• **Activity**: Of all the entries below, retype only the lines from the one with "Al 3.949 6.974 10.763" through the one with "Al 7.462 10.563 13.405", exactly as they appear.

Raw data START

Mo 1.511 1.5 6
Mo 7.512 1.5 6
Mo -1.49 4.501 6
Mo 4.511 4.501 6
Mo 1.51 7.502 6
Mo 7.512 7.502 6
N 0.01 0 6.094
N 6.012 0 6.094
N 3.011 3.001 6.094
N 9.013 3.001 6.094
N 0.01 6.002 6.094
N 6.012 6.002 6.094
Mo 4.511 1.5 6.188
Mo 10.513 1.5 6.188
Mo 1.511 4.501 6.188
Mo 7.512 4.501 6.188
Mo -1.49 7.502 6.188
Mo 4.511 7.502 6.188
Mo 3.011 0 7.997
Mo 9.013 0 7.997
Mo 0.01 3.001 7.997
Mo 6.012 3.001 7.997
Mo 3.011 6.002 7.997
Mo 9.013 6.002 7.997
N 1.511 1.5 8.091
N 7.512 1.5 8.091
N -1.49 4.501 8.091
N 4.511 4.501 8.091
N 1.51 7.502 8.091
N 7.512 7.502 8.091
Mo 0.01 0 8.185
Mo 6.012 0 8.185
Mo 3.011 3.001 8.185
Mo 9.013 3.001 8.185
Mo 0.01 6.002 8.185
Mo 6.012 6.002 8.185
Mo 4.511 1.5 9.993
Mo 10.513 1.5 9.993
Mo 1.511 4.501 9.993
Mo 7.512 4.501 9.993
Mo -1.49 7.502 9.993
Mo 4.511 7.502 9.993
N 3.011 0 10.088
N 9.013 0 10.088
N 0.01 3.001 10.088
N 6.012 3.001 10.088
N 3.011 6.002 10.088
N 9.013 6.002 10.088
Mo 1.511 1.5 10.182
Mo 7.512 1.5 10.182
Mo -1.49 4.501 10.182
Mo 4.511 4.501 10.182
Mo 1.51 7.502 10.182
Mo 7.512 7.502 10.182
Mo 0.01 0 11.99
Mo 6.012 0 11.99
Mo 3.011 3.001 11.99
Mo 9.013 3.001 11.99
Mo 0.01 6.002 11.99
Mo 6.012 6.002 11.99
N 4.511 1.5 12.084
N 10.513 1.5 12.084
N 1.511 4.501 12.084
N 7.512 4.501 12.084
N -1.49 7.502 12.084
N 4.511 7.502 12.084
Mo 3.011 0 12.178
Mo 9.013 0 12.178
Mo 0.01 3.001 12.178
Mo 6.012 3.001 12.178
Mo 3.011 6.002 12.178
Mo 9.013 6.002 12.178
Mo 1.503 1.496 13.974
Mo 7.561 1.456 14.02
Mo 4.519 4.506 13.974
Mo 10.464 4.546 14.02
Mo 1.511 7.502 13.979
N 0.037 0.01 14.115
N 5.99 0.001 14.114
Mo 10.427 1.403 14.128
Mo 4.508 1.515 14.12
N 3.011 3.001 14.113
N 9.013 3.001 14.114
Mo 1.514 4.487 14.12
Mo 7.599 4.599 14.128
N 0.032 6.001 14.114
N 5.984 5.992 14.115
Mo -1.572 7.393 14.129
Mo 7.512 7.502 14.07
Mo 4.593 7.611 14.129
Mo 8.995 0.03 16.1
N 1.511 1.493 16.14
N 7.512 1.505 16.148
N -1.49 4.496 16.148
N 4.511 4.508 16.14
Mo 9.03 5.972 16.1
N 1.511 7.502 16.138
N 4.515 1.504 16.192
N 10.518 1.491 16.199
N 1.507 4.498 16.192
N 7.507 4.51 16.199
N -1.49 7.502 16.198
N 4.511 7.503 16.198
N 7.512 7.502 16.152
Mo 0.015 2.964 16.652
Mo 6.007 3.038 16.652
Mo 3.017 6.006 16.653
Mo 0.004 8.998 16.653
Mo 3.011 3.001 16.777
Mo 9.013 3.001 16.79
Mo -0.011 6.005 16.785
Mo 6.031 6.041 16.799
Mo 3.032 9 16.785
Mo 8.994 8.964 16.799
N 3.014 0.003 18.309
N 0.024 2.962 18.308
N 5.998 3.04 18.308
N 3.008 5.998 18.309
N 6.134 0.01 18.422
N 3.011 3.001 18.416
N 9.013 3.001 18.429
N -0.112 5.991 18.422
N 6.134 6.155 18.432
N 8.891 8.849 18.432
Relaxed structures from a DFT study of N2 adsorbed on Al-terminated θ-CuAl2(001)

They can include metastable forms and reference structures, such as a clean host or a free molecule. Learned potentials proposed many of the starting structures, and made any amorphous part.

A slab (Al64Cu24N2), relaxed in rev-vdW-DF2 with the first 48 atoms held:
90
Lattice="12.0884 0 0 0 12.0884 0 0 0 25" pbc="T T F"
Al 3.979 0.957 6
Al 10.023 0.957 6
Al 0.957 2.065 6
Al 7.001 2.065 6
Al 5.088 3.979 6
Al 11.132 3.979 6
Al 2.065 5.088 6
Al 8.11 5.088 6
Al 3.979 7.001 6
Al 10.023 7.001 6
Al 0.957 8.11 6
Al 7.001 8.11 6
Al 5.088 10.023 6
Al 11.132 10.023 6
Al 2.065 11.132 6
Al 8.11 11.132 6
Cu 0 0 7.218
Cu 6.044 0 7.218
Cu 3.022 3.022 7.218
Cu 9.066 3.022 7.218
Cu 0 6.044 7.218
Cu 6.044 6.044 7.218
Cu 3.022 9.066 7.218
Cu 9.066 9.066 7.218
Al 2.065 0.957 8.435
Al 8.11 0.957 8.435
Al 5.088 2.065 8.435
Al 11.132 2.065 8.435
Al 0.957 3.979 8.435
Al 7.001 3.979 8.435
Al 3.979 5.088 8.435
Al 10.023 5.088 8.435
Al 2.065 7.001 8.435
Al 8.11 7.001 8.435
Al 5.088 8.11 8.435
Al 11.132 8.11 8.435
Al 0.957 10.023 8.435
Al 7.001 10.023 8.435
Al 3.979 11.132 8.435
Al 10.023 11.132 8.435
Cu 0 0 9.653
Cu 6.044 0 9.653
Cu 3.022 3.022 9.653
Cu 9.066 3.022 9.653
Cu 0 6.044 9.653
Cu 6.044 6.044 9.653
Cu 3.022 9.066 9.653
Cu 9.066 9.066 9.653
Al 3.981 0.946 10.831
Al 10.006 0.953 10.828
Al 0.936 2.088 10.818
Al 7.001 2.073 10.803
Al 5.09 3.932 10.793
Al 2.063 5.086 10.804
Al 8.142 5.095 10.814
Al 3.946 6.993 10.814
Al 10.025 7.002 10.804
Al 6.999 8.156 10.793
Al 5.087 10.015 10.803
Al 11.153 10.001 10.818
Al 2.083 11.136 10.828
Al 8.107 11.143 10.831
Al 11.121 4.007 10.866
Al 0.968 8.082 10.866
Cu 6.044 6.044 11.955
Cu 0 0 12.123
Cu 6.044 0 12.112
Cu 3.061 3.021 12.146
Cu 9.028 9.068 12.145
Cu 9.061 3.059 12.156
Cu 0 6.044 12.188
Cu 3.027 9.029 12.156
Al 2.123 0.891 13.089
Al 8.101 0.966 13.144
Al 5.189 2.078 13.086
Al 11.171 2.1 13.11
Al 0.951 3.935 13.129
Al 9.847 5.271 13.083
Al 2.241 6.817 13.083
Al 11.138 8.154 13.129
Al 0.917 9.988 13.11
Al 6.899 10.01 13.086
Al 3.987 11.122 13.145
Al 9.966 11.197 13.089
Al 7.044 3.928 13.319
Al 5.044 8.161 13.32
Al 4.047 4.927 13.375
Al 8.042 7.162 13.374
N 5.866 5.342 13.893
N 6.223 6.747 13.893

A slab (Al64Cu24N2), relaxed in rev-vdW-DF2 with the first 48 atoms held:
90
Lattice="12.0884 0 0 0 12.0884 0 0 0 25" pbc="T T F"
Al 3.979 0.957 6
Al 10.023 0.957 6
Al 0.957 2.065 6
Al 7.001 2.065 6
Al 5.088 3.979 6
Al 11.132 3.979 6
Al 2.065 5.088 6
Al 8.11 5.088 6
Al 3.979 7.001 6
Al 10.023 7.001 6
Al 0.957 8.11 6
Al 7.001 8.11 6
Al 5.088 10.023 6
Al 11.132 10.023 6
Al 2.065 11.132 6
Al 8.11 11.132 6
Cu 0 0 7.218
Cu 6.044 0 7.218
Cu 3.022 3.022 7.218
Cu 9.066 3.022 7.218
Cu 0 6.044 7.218
Cu 6.044 6.044 7.218
Cu 3.022 9.066 7.218
Cu 9.066 9.066 7.218
Al 2.065 0.957 8.435
Al 8.11 0.957 8.435
Al 5.088 2.065 8.435
Al 11.132 2.065 8.435
Al 0.957 3.979 8.435
Al 7.001 3.979 8.435
Al 3.979 5.088 8.435
Al 10.023 5.088 8.435
Al 2.065 7.001 8.435
Al 8.11 7.001 8.435
Al 5.088 8.11 8.435
Al 11.132 8.11 8.435
Al 0.957 10.023 8.435
Al 7.001 10.023 8.435
Al 3.979 11.132 8.435
Al 10.023 11.132 8.435
Cu 0 0 9.653
Cu 6.044 0 9.653
Cu 3.022 3.022 9.653
Cu 9.066 3.022 9.653
Cu 0 6.044 9.653
Cu 6.044 6.044 9.653
Cu 3.022 9.066 9.653
Cu 9.066 9.066 9.653
Al 3.967 0.946 10.815
Al 10.011 0.945 10.815
Al 0.945 2.077 10.815
Al 6.989 2.077 10.815
Al 5.099 3.967 10.815
Al 11.143 3.968 10.815
Al 2.077 5.098 10.815
Al 8.121 5.099 10.815
Al 3.968 6.988 10.813
Al 10.012 6.99 10.816
Al 0.944 8.122 10.813
Al 6.99 8.12 10.816
Al 5.101 10.011 10.813
Al 11.143 10.012 10.816
Al 2.076 11.144 10.813
Al 8.121 11.143 10.816
Cu -0.001 0 12.124
Cu 6.045 0 12.124
Cu 3.022 3.022 12.124
Cu 9.066 3.022 12.124
Cu 0 6.044 12.124
Cu 6.045 6.043 12.124
Cu 3.023 9.066 12.123
Cu 9.067 9.066 12.125
Al 2.091 0.931 13.103
Al 8.139 0.927 13.1
Al 5.117 2.094 13.101
Al 11.162 2.095 13.1
Al 6.971 3.949 13.1
Al 0.928 3.95 13.101
Al 3.953 5.114 13.103
Al 9.993 5.118 13.1
Al 2.098 6.968 13.092
Al 8.139 6.972 13.102
Al 5.116 8.137 13.099
Al 11.164 8.142 13.1
Al 0.931 9.996 13.102
Al 6.97 9.992 13.101
Al 3.945 11.166 13.091
Al 9.994 11.161 13.102
N 3.526 8.651 16.532
N 2.751 9.432 16.582

A slab (Al64Cu24N2), relaxed in rev-vdW-DF2 with the first 48 atoms held:
90
Lattice="12.0884 0 0 0 12.0884 0 0 0 25" pbc="T T F"
Al 3.979 0.957 6
Al 10.023 0.957 6
Al 0.957 2.065 6
Al 7.001 2.065 6
Al 5.088 3.979 6
Al 11.132 3.979 6
Al 2.065 5.088 6
Al 8.11 5.088 6
Al 3.979 7.001 6
Al 10.023 7.001 6
Al 0.957 8.11 6
Al 7.001 8.11 6
Al 5.088 10.023 6
Al 11.132 10.023 6
Al 2.065 11.132 6
Al 8.11 11.132 6
Cu 0 0 7.218
Cu 6.044 0 7.218
Cu 3.022 3.022 7.218
Cu 9.066 3.022 7.218
Cu 0 6.044 7.218
Cu 6.044 6.044 7.218
Cu 3.022 9.066 7.218
Cu 9.066 9.066 7.218
Al 2.065 0.957 8.435
Al 8.11 0.957 8.435
Al 5.088 2.065 8.435
Al 11.132 2.065 8.435
Al 0.957 3.979 8.435
Al 7.001 3.979 8.435
Al 3.979 5.088 8.435
Al 10.023 5.088 8.435
Al 2.065 7.001 8.435
Al 8.11 7.001 8.435
Al 5.088 8.11 8.435
Al 11.132 8.11 8.435
Al 0.957 10.023 8.435
Al 7.001 10.023 8.435
Al 3.979 11.132 8.435
Al 10.023 11.132 8.435
Cu 0 0 9.653
Cu 6.044 0 9.653
Cu 3.022 3.022 9.653
Cu 9.066 3.022 9.653
Cu 0 6.044 9.653
Cu 6.044 6.044 9.653
Cu 3.022 9.066 9.653
Cu 9.066 9.066 9.653
Al 3.967 0.949 10.819
Al 10.012 0.949 10.816
Al 0.942 2.08 10.813
Al 6.989 2.089 10.813
Al 5.101 3.979 10.819
Al 11.136 3.974 10.828
Al 2.073 5.098 10.816
Al 8.122 5.102 10.797
Al 3.963 6.991 10.811
Al 10.008 6.989 10.797
Al 0.933 8.121 10.813
Al 6.988 8.122 10.826
Al 5.096 10.014 10.808
Al 11.132 10.009 10.82
Al 2.073 11.144 10.819
Al 8.119 11.146 10.812
Cu 6.039 0.025 12.122
Cu 3.024 3.023 12.123
Cu 9.069 3.033 12.125
Cu 12.077 6.041 12.125
Cu 6.049 6.072 12.136
Cu 2.997 9.071 12.122
Cu 9.038 9.061 12.137
Cu 12.087 12.086 12.123
Al 2.1 0.921 13.096
Al 8.146 0.933 13.091
Al 5.137 2.133 13.091
Al 11.163 2.093 13.105
Al 0.929 3.947 13.105
Al 6.997 3.991 13.111
Al 3.95 5.117 13.101
Al 9.932 5.178 13.066
Al 2.089 6.964 13.091
Al 11.118 8.112 13.112
Al 5.083 8.166 13.081
Al 0.888 9.973 13.09
Al 6.944 10.026 13.082
Al 3.956 11.154 13.108
Al 9.993 11.16 13.102
Al 8.079 7.031 13.186
N 7.701 7.39 15.226
N 7.679 7.393 16.342

A slab (Al64Cu24N2), relaxed in rev-vdW-DF2 with the first 48 atoms held:
90
Lattice="12.0884 0 0 0 12.0884 0 0 0 25" pbc="T T F"
Al 3.979 0.957 6
Al 10.023 0.957 6
Al 0.957 2.065 6
Al 7.001 2.065 6
Al 5.088 3.979 6
Al 11.132 3.979 6
Al 2.065 5.088 6
Al 8.11 5.088 6
Al 3.979 7.001 6
Al 10.023 7.001 6
Al 0.957 8.11 6
Al 7.001 8.11 6
Al 5.088 10.023 6
Al 11.132 10.023 6
Al 2.065 11.132 6
Al 8.11 11.132 6
Cu 0 0 7.218
Cu 6.044 0 7.218
Cu 3.022 3.022 7.218
Cu 9.066 3.022 7.218
Cu 0 6.044 7.218
Cu 6.044 6.044 7.218
Cu 3.022 9.066 7.218
Cu 9.066 9.066 7.218
Al 2.065 0.957 8.435
Al 8.11 0.957 8.435
Al 5.088 2.065 8.435
Al 11.132 2.065 8.435
Al 0.957 3.979 8.435
Al 7.001 3.979 8.435
Al 3.979 5.088 8.435
Al 10.023 5.088 8.435
Al 2.065 7.001 8.435
Al 8.11 7.001 8.435
Al 5.088 8.11 8.435
Al 11.132 8.11 8.435
Al 0.957 10.023 8.435
Al 7.001 10.023 8.435
Al 3.979 11.132 8.435
Al 10.023 11.132 8.435
Cu 0 0 9.653
Cu 6.044 0 9.653
Cu 3.022 3.022 9.653
Cu 9.066 3.022 9.653
Cu 0 6.044 9.653
Cu 6.044 6.044 9.653
Cu 3.022 9.066 9.653
Cu 9.066 9.066 9.653
Al 3.965 0.944 10.813
Al 10.012 0.946 10.816
Al 0.945 2.076 10.816
Al 6.99 2.078 10.813
Al 5.099 3.968 10.815
Al 11.144 3.967 10.815
Al 2.077 5.099 10.815
Al 8.121 5.099 10.815
Al 3.967 6.989 10.815
Al 10.011 6.99 10.815
Al 0.945 8.121 10.815
Al 6.99 8.12 10.815
Al 5.098 10.01 10.813
Al 11.143 10.012 10.816
Al 2.076 11.142 10.816
Al 8.122 11.144 10.813
Cu 0 0 12.125
Cu 6.044 0 12.123
Cu 3.022 3.022 12.124
Cu 9.067 3.022 12.124
Cu 0 6.044 12.124
Cu 6.044 6.045 12.124
Cu 3.021 9.066 12.124
Cu 9.067 9.067 12.124
Al 2.096 0.926 13.101
Al 8.136 0.93 13.101
Al 5.122 2.101 13.09
Al 11.161 2.095 13.102
Al 0.927 3.949 13.1
Al 6.976 3.953 13.103
Al 3.95 5.116 13.101
Al 9.993 5.117 13.1
Al 2.095 6.971 13.1
Al 8.139 6.972 13.101
Al 5.114 8.137 13.102
Al 11.162 8.14 13.1
Al 0.928 9.994 13.102
Al 6.968 9.99 13.092
Al 3.951 11.159 13.1
Al 9.991 11.163 13.101
N 6.359 0.429 16.557
N 5.588 11.731 16.551

A slab (Al64Cu24N2), relaxed in rev-vdW-DF2 with the first 48 atoms held:
90
Lattice="12.0884 0 0 0 12.0884 0 0 0 25" pbc="T T F"
Al 3.979 0.957 6
Al 10.023 0.957 6
Al 0.957 2.065 6
Al 7.001 2.065 6
Al 5.088 3.979 6
Al 11.132 3.979 6
Al 2.065 5.088 6
Al 8.11 5.088 6
Al 3.979 7.001 6
Al 10.023 7.001 6
Al 0.957 8.11 6
Al 7.001 8.11 6
Al 5.088 10.023 6
Al 11.132 10.023 6
Al 2.065 11.132 6
Al 8.11 11.132 6
Cu 0 0 7.218
Cu 6.044 0 7.218
Cu 3.022 3.022 7.218
Cu 9.066 3.022 7.218
Cu 0 6.044 7.218
Cu 6.044 6.044 7.218
Cu 3.022 9.066 7.218
Cu 9.066 9.066 7.218
Al 2.065 0.957 8.435
Al 8.11 0.957 8.435
Al 5.088 2.065 8.435
Al 11.132 2.065 8.435
Al 0.957 3.979 8.435
Al 7.001 3.979 8.435
Al 3.979 5.088 8.435
Al 10.023 5.088 8.435
Al 2.065 7.001 8.435
Al 8.11 7.001 8.435
Al 5.088 8.11 8.435
Al 11.132 8.11 8.435
Al 0.957 10.023 8.435
Al 7.001 10.023 8.435
Al 3.979 11.132 8.435
Al 10.023 11.132 8.435
Cu 0 0 9.653
Cu 6.044 0 9.653
Cu 3.022 3.022 9.653
Cu 9.066 3.022 9.653
Cu 0 6.044 9.653
Cu 6.044 6.044 9.653
Cu 3.022 9.066 9.653
Cu 9.066 9.066 9.653
Al 3.968 0.946 10.816
Al 10.012 0.944 10.813
Al 0.946 2.076 10.816
Al 6.988 2.078 10.813
Al 5.098 3.968 10.816
Al 11.145 3.966 10.813
Al 2.077 5.098 10.816
Al 8.12 5.1 10.813
Al 3.967 6.989 10.815
Al 10.012 6.99 10.815
Al 0.945 8.121 10.815
Al 6.989 8.121 10.815
Al 5.099 10.012 10.815
Al 11.143 10.011 10.815
Al 2.077 11.143 10.815
Al 8.121 11.143 10.815
Cu 0.001 -0.001 12.124
Cu 6.044 0 12.124
Cu 3.022 3.022 12.125
Cu 9.066 3.022 12.122
Cu 0.001 6.044 12.124
Cu 6.043 6.045 12.124
Cu 3.022 9.066 12.124
Cu 9.066 9.067 12.124
Al 2.094 0.928 13.102
Al 8.143 0.924 13.092
Al 5.119 2.096 13.101
Al 11.159 2.092 13.1
Al 0.925 3.947 13.101
Al 6.974 3.952 13.1
Al 3.95 5.117 13.102
Al 9.989 5.122 13.09
Al 2.095 6.971 13.1
Al 8.135 6.975 13.103
Al 5.117 8.14 13.1
Al 11.161 8.138 13.101
Al 0.927 9.993 13.1
Al 6.972 9.994 13.101
Al 3.949 11.162 13.1
Al 9.997 11.159 13.103
N 9.483 2.66 16.549
N 8.704 3.438 16.55

A slab (Al64Cu24N2), relaxed in rev-vdW-DF2 with the first 48 atoms held:
90
Lattice="12.0884 0 0 0 12.0884 0 0 0 25" pbc="T T F"
Al 3.979 0.957 6
Al 10.023 0.957 6
Al 0.957 2.065 6
Al 7.001 2.065 6
Al 5.088 3.979 6
Al 11.132 3.979 6
Al 2.065 5.088 6
Al 8.11 5.088 6
Al 3.979 7.001 6
Al 10.023 7.001 6
Al 0.957 8.11 6
Al 7.001 8.11 6
Al 5.088 10.023 6
Al 11.132 10.023 6
Al 2.065 11.132 6
Al 8.11 11.132 6
Cu 0 0 7.218
Cu 6.044 0 7.218
Cu 3.022 3.022 7.218
Cu 9.066 3.022 7.218
Cu 0 6.044 7.218
Cu 6.044 6.044 7.218
Cu 3.022 9.066 7.218
Cu 9.066 9.066 7.218
Al 2.065 0.957 8.435
Al 8.11 0.957 8.435
Al 5.088 2.065 8.435
Al 11.132 2.065 8.435
Al 0.957 3.979 8.435
Al 7.001 3.979 8.435
Al 3.979 5.088 8.435
Al 10.023 5.088 8.435
Al 2.065 7.001 8.435
Al 8.11 7.001 8.435
Al 5.088 8.11 8.435
Al 11.132 8.11 8.435
Al 0.957 10.023 8.435
Al 7.001 10.023 8.435
Al 3.979 11.132 8.435
Al 10.023 11.132 8.435
Cu 0 0 9.653
Cu 6.044 0 9.653
Cu 3.022 3.022 9.653
Cu 9.066 3.022 9.653
Cu 0 6.044 9.653
Cu 6.044 6.044 9.653
Cu 3.022 9.066 9.653
Cu 9.066 9.066 9.653
Al 3.994 0.93 10.777
Al 10.046 0.981 10.814
Al 7.002 2.101 10.781
Al 5.086 3.942 10.781
Al 2.042 5.064 10.814
Al 8.095 5.114 10.777
Al 3.949 6.974 10.763
Al 9.977 7.018 10.779
Al 0.947 8.121 10.812
Al 6.987 8.121 10.812
Al 5.102 10.011 10.812
Al 11.142 10.011 10.812
Al 2.112 11.114 10.779
Al 8.14 11.159 10.763
Al 0.958 2.064 10.867
Al 11.13 3.98 10.867
Cu 6.099 0.053 12.072
Cu 5.99 5.989 12.074
Cu 0.114 0.013 12.153
Cu 3.002 2.915 12.159
Cu 9.086 3.13 12.159
Cu 11.974 6.031 12.153
Cu 3.091 9.028 12.162
Cu 8.997 9.106 12.162
Al 2.501 0.525 13.081
Al 8.188 1.062 13.1
Al 5.121 2.068 13.136
Al 11.169 2.087 13.144
Al 0.92 3.958 13.144
Al 6.962 3.967 13.133
Al 3.9 4.983 13.1
Al 9.586 5.52 13.081
Al 1.974 6.914 13.101
Al 11.134 8.166 13.099
Al 0.954 9.966 13.099
Al 10.116 11.219 13.101
Al 4.629 7.571 13.404
Al 7.462 10.563 13.405
Al 7.581 7.435 13.457
Al 4.508 10.7 13.458
N 6.083 8.377 14.264
N 6.006 9.759 14.265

Raw data END

• **Response**:
Al 3.949 6.974 10.763
Al 9.977 7.018 10.779
Al 0.947 8.121 10.812
Al 6.987 8.121 10.812
Al 5.102 10.011 10.812
Al 11.142 10.011 10.812
Al 2.112 11.114 10.779
Al 8.14 11.159 10.763
Al 0.958 2.064 10.867
Al 11.13 3.98 10.867
Cu 6.099 0.053 12.072
Cu 5.99 5.989 12.074
Cu 0.114 0.013 12.153
Cu 3.002 2.915 12.159
Cu 9.086 3.13 12.159
Cu 11.974 6.031 12.153
Cu 3.091 9.028 12.162
Cu 8.997 9.106 12.162
Al 2.501 0.525 13.081
Al 8.188 1.062 13.1
Al 5.121 2.068 13.136
Al 11.169 2.087 13.144
Al 0.92 3.958 13.144
Al 6.962 3.967 13.133
Al 3.9 4.983 13.1
Al 9.586 5.52 13.081
Al 1.974 6.914 13.101
Al 11.134 8.166 13.099
Al 0.954 9.966 13.099
Al 10.116 11.219 13.101
Al 4.629 7.571 13.404
Al 7.462 10.563 13.405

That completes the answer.